» **TASK TO COMPLETE**
Every line holding the string "orthorhombic" is to be copied from the entries below.

» **ENTRIES SHOWN**
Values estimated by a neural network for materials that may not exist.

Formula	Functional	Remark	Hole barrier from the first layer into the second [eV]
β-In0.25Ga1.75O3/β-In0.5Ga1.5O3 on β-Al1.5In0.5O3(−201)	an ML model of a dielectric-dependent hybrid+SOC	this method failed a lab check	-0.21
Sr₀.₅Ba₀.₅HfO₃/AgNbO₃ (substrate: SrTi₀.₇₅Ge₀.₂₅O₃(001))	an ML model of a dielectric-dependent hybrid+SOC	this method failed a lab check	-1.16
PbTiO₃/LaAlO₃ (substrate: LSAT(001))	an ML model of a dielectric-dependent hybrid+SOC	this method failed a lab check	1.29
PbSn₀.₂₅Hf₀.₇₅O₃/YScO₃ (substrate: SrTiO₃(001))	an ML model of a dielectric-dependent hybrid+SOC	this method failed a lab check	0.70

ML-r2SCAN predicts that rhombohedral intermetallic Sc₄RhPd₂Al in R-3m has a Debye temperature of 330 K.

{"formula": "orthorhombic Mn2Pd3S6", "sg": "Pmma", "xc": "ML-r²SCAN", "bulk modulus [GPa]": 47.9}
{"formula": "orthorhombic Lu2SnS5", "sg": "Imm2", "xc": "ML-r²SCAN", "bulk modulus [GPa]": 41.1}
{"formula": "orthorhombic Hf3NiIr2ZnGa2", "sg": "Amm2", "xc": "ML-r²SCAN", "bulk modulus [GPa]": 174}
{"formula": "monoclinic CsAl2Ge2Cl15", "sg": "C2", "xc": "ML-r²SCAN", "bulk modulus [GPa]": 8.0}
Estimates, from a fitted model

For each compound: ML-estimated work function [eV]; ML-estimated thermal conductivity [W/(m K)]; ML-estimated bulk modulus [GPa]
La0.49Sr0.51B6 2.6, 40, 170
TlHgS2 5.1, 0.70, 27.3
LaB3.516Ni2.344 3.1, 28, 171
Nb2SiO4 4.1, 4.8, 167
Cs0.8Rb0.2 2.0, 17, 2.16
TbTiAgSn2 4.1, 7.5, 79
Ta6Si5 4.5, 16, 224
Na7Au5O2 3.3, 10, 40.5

» **RESULT FOR THIS EXERCISE**
{"formula": "orthorhombic Mn2Pd3S6", "sg": "Pmma", "xc": "ML-r²SCAN", "bulk modulus [GPa]": 47.9}
{"formula": "orthorhombic Lu2SnS5", "sg": "Imm2", "xc": "ML-r²SCAN", "bulk modulus [GPa]": 41.1}
{"formula": "orthorhombic Hf3NiIr2ZnGa2", "sg": "Amm2", "xc": "ML-r²SCAN", "bulk modulus [GPa]": 174}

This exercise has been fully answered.